# DIRECTIONS FOR THIS TASK
The lines to copy are those holding the string "moment" in the entries below.

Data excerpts
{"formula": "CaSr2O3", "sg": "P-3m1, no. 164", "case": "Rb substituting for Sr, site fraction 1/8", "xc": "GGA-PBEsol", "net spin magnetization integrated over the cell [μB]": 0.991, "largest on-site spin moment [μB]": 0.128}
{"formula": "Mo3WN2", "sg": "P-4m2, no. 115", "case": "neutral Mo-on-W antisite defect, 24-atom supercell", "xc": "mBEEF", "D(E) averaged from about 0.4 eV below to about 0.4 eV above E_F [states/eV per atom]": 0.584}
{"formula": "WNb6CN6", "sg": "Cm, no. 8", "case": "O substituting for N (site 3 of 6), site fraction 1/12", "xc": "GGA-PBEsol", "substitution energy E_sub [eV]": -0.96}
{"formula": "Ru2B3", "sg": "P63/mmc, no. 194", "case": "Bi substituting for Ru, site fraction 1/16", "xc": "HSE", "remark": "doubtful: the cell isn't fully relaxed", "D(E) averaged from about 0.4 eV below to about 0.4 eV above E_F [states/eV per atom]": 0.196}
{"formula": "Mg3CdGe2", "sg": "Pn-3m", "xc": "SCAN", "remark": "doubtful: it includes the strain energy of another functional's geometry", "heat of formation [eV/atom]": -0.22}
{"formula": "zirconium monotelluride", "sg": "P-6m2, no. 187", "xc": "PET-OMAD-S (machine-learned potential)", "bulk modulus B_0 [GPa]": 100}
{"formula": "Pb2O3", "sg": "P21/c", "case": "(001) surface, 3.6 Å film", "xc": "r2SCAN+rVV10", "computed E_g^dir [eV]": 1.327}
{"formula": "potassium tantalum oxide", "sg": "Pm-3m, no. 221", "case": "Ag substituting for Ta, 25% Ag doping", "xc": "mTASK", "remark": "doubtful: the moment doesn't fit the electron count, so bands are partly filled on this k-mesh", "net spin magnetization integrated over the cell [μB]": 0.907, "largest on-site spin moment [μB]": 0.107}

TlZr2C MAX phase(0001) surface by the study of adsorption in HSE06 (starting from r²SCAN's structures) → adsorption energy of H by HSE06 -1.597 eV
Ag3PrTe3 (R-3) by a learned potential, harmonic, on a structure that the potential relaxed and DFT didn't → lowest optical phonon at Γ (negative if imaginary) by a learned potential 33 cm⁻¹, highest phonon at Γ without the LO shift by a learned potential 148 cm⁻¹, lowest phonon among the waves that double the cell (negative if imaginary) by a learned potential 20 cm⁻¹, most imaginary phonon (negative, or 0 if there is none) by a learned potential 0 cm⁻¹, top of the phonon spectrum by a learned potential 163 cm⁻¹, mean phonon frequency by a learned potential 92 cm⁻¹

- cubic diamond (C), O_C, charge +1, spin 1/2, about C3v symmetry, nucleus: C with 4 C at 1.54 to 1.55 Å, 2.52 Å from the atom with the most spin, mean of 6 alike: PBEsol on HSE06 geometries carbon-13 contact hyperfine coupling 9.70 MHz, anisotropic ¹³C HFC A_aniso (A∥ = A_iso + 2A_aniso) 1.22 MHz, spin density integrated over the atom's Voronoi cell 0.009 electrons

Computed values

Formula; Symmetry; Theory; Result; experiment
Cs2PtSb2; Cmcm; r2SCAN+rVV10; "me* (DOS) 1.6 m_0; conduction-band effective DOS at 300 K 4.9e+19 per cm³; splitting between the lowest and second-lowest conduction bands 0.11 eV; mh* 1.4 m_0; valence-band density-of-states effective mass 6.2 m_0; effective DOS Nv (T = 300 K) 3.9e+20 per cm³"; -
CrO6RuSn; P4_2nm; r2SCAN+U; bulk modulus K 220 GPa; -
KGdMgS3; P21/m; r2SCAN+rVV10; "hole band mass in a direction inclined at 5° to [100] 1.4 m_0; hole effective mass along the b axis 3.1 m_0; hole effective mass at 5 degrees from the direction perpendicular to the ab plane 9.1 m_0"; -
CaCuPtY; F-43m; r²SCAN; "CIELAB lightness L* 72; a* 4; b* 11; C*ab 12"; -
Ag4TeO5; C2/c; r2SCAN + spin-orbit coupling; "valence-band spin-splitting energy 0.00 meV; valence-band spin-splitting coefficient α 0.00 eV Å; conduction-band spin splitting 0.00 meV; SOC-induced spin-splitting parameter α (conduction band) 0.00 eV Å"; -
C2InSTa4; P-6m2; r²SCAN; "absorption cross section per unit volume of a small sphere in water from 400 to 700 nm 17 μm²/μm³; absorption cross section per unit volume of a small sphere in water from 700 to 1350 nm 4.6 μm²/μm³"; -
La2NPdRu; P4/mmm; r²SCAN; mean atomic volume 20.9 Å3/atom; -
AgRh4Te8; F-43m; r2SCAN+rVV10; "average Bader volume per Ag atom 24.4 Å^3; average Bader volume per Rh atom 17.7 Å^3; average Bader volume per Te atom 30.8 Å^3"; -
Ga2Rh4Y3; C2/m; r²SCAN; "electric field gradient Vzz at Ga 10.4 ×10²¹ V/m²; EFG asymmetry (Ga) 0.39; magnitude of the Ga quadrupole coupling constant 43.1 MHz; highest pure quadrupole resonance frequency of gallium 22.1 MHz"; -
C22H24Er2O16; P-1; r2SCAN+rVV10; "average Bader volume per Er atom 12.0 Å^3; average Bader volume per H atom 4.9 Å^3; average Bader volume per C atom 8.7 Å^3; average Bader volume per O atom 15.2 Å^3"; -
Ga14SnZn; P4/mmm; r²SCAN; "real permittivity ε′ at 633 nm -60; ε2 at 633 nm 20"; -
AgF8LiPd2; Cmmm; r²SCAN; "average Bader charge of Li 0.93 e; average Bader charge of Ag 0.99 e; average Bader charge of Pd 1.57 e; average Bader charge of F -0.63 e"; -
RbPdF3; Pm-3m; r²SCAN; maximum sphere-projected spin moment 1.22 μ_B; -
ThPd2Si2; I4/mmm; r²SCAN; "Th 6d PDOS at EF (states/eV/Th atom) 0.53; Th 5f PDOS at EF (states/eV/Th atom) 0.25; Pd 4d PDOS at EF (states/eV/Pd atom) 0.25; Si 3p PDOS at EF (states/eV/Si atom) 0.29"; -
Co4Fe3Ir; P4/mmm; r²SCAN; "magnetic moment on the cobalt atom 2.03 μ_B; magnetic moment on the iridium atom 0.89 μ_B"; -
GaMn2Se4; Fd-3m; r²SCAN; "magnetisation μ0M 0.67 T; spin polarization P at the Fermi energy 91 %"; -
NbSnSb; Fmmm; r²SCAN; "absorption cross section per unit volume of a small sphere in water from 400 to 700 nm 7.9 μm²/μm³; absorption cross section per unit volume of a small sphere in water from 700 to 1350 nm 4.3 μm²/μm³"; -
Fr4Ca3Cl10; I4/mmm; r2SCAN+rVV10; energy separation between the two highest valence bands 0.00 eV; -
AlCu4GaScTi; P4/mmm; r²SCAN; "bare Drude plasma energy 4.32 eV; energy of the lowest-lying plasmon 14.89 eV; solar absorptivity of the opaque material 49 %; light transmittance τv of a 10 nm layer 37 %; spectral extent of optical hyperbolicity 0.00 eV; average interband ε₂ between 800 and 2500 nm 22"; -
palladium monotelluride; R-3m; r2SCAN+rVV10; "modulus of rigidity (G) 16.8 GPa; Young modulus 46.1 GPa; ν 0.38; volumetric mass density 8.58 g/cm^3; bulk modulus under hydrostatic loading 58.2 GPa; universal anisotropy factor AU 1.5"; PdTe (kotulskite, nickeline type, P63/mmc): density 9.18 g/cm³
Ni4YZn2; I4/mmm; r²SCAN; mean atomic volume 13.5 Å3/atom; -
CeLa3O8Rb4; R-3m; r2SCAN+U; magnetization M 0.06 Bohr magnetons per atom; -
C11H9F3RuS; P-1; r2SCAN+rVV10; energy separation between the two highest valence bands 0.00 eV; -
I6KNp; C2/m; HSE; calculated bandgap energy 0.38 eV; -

# WRITTEN ANSWER
{"formula": "CaSr2O3", "sg": "P-3m1, no. 164", "case": "Rb substituting for Sr, site fraction 1/8", "xc": "GGA-PBEsol", "net spin magnetization integrated over the cell [μB]": 0.991, "largest on-site spin moment [μB]": 0.128}
{"formula": "potassium tantalum oxide", "sg": "Pm-3m, no. 221", "case": "Ag substituting for Ta, 25% Ag doping", "xc": "mTASK", "remark": "doubtful: the moment doesn't fit the electron count, so bands are partly filled on this k-mesh", "net spin magnetization integrated over the cell [μB]": 0.907, "largest on-site spin moment [μB]": 0.107}
RbPdF3; Pm-3m; r²SCAN; maximum sphere-projected spin moment 1.22 μ_B; -
Co4Fe3Ir; P4/mmm; r²SCAN; "magnetic moment on the cobalt atom 2.03 μ_B; magnetic moment on the iridium atom 0.89 μ_B"; -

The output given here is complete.